# WORK TASK:
In the records below, count every line that contains the word "along" and report only the total.

# TASK INPUTS:
────────

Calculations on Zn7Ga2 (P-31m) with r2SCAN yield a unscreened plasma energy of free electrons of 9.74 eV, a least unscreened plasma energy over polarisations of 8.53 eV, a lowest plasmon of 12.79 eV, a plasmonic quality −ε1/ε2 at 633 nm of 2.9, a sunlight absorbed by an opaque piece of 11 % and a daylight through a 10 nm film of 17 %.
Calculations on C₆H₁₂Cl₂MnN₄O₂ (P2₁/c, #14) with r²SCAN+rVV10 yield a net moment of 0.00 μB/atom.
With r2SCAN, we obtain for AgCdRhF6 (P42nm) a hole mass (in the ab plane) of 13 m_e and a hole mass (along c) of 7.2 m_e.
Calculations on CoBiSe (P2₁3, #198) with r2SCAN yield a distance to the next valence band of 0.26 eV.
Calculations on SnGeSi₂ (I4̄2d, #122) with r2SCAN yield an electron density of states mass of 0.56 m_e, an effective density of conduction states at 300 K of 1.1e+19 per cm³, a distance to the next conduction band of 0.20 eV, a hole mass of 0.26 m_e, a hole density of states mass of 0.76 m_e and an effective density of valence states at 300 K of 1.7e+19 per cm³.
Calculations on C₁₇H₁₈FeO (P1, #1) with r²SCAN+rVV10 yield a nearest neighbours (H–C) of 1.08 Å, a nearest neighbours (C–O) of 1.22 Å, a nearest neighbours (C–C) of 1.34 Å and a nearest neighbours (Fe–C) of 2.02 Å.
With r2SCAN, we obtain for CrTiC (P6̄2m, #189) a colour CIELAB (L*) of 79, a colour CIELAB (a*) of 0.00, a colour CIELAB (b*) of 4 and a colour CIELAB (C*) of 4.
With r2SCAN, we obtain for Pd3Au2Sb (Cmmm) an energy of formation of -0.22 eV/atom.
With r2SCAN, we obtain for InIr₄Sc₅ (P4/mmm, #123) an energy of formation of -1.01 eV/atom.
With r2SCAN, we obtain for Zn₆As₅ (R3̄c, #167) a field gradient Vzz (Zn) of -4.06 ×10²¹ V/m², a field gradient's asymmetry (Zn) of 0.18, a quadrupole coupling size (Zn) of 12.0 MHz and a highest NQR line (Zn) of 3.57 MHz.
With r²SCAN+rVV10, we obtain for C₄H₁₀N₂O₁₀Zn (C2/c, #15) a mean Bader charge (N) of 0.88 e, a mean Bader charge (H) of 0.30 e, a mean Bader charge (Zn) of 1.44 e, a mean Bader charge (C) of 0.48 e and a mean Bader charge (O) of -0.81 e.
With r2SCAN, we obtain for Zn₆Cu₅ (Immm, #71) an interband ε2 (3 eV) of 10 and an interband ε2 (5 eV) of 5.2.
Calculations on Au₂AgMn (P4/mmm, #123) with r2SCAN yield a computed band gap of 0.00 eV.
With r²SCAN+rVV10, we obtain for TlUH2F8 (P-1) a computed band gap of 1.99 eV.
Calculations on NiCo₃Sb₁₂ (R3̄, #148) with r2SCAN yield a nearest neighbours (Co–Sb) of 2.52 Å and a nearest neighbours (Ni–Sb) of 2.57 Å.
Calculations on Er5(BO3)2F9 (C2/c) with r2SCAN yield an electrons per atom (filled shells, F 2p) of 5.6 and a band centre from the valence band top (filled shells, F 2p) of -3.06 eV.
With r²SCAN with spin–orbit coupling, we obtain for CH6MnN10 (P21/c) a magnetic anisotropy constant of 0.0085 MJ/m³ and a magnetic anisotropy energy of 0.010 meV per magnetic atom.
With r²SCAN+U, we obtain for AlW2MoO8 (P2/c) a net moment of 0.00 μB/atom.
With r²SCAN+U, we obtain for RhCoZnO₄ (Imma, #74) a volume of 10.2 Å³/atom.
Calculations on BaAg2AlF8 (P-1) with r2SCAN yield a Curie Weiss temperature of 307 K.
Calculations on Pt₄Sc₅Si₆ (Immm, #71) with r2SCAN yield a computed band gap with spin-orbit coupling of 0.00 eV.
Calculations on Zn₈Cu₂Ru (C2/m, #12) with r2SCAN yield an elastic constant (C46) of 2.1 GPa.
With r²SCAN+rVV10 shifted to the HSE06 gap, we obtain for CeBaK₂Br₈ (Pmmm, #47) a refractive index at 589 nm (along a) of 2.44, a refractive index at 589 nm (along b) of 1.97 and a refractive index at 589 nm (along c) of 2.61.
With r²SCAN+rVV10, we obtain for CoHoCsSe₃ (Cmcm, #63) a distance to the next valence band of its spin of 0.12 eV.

────────

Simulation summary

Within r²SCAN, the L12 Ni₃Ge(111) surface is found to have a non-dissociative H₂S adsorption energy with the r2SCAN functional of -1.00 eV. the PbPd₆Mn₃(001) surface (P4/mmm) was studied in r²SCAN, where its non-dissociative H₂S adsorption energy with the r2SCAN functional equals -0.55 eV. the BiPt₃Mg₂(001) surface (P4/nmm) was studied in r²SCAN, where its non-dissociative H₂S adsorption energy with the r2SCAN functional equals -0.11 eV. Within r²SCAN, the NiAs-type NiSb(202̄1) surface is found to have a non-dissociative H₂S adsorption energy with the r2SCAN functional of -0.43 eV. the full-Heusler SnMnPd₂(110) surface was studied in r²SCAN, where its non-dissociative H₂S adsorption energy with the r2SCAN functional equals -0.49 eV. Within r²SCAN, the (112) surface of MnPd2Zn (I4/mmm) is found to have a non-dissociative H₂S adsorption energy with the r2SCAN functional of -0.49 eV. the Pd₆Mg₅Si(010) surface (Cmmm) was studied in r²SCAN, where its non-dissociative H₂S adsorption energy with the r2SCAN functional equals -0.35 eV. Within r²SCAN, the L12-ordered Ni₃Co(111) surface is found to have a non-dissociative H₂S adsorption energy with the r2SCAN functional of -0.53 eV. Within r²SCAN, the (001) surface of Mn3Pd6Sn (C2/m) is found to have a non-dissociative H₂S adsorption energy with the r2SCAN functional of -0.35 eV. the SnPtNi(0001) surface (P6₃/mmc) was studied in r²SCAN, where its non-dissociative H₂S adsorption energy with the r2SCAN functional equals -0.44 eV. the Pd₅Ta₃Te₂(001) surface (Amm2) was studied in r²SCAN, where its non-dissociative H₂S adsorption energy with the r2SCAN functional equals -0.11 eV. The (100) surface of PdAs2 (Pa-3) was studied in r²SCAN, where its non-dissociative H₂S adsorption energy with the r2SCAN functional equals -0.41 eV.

────────

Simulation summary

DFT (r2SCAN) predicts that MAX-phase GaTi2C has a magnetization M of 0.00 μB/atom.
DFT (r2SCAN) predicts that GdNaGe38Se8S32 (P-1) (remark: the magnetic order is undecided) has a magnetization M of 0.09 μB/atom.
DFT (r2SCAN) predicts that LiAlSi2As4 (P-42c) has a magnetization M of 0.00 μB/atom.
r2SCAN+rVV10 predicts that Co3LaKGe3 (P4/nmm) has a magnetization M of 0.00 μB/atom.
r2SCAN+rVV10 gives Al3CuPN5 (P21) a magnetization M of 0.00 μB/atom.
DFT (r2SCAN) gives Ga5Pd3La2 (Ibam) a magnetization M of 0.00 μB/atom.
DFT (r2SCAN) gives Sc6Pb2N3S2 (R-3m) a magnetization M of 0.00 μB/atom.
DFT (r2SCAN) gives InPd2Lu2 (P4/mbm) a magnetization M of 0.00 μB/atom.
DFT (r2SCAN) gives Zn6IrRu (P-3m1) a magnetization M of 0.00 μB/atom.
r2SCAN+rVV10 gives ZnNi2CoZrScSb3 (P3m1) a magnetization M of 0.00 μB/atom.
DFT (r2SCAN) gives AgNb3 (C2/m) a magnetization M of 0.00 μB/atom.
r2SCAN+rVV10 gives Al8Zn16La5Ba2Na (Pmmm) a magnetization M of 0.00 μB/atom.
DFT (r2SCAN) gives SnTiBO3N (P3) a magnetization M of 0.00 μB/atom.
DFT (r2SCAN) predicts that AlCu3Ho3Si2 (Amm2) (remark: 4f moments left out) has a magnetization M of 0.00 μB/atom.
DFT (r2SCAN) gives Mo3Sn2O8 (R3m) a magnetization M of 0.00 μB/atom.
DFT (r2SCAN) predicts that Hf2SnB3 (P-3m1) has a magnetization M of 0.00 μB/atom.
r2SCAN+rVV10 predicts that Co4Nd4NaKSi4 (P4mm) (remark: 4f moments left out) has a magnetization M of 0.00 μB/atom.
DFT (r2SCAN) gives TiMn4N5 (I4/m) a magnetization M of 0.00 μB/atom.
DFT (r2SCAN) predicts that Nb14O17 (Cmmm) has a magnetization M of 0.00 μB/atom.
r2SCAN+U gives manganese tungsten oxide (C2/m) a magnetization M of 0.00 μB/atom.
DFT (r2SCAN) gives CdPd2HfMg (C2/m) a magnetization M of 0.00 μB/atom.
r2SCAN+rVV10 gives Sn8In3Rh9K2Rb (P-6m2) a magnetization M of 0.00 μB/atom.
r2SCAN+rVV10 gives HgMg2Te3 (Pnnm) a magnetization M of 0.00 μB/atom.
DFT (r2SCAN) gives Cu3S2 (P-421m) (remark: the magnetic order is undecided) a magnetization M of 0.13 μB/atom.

────────

# RESPONSE AREA:
2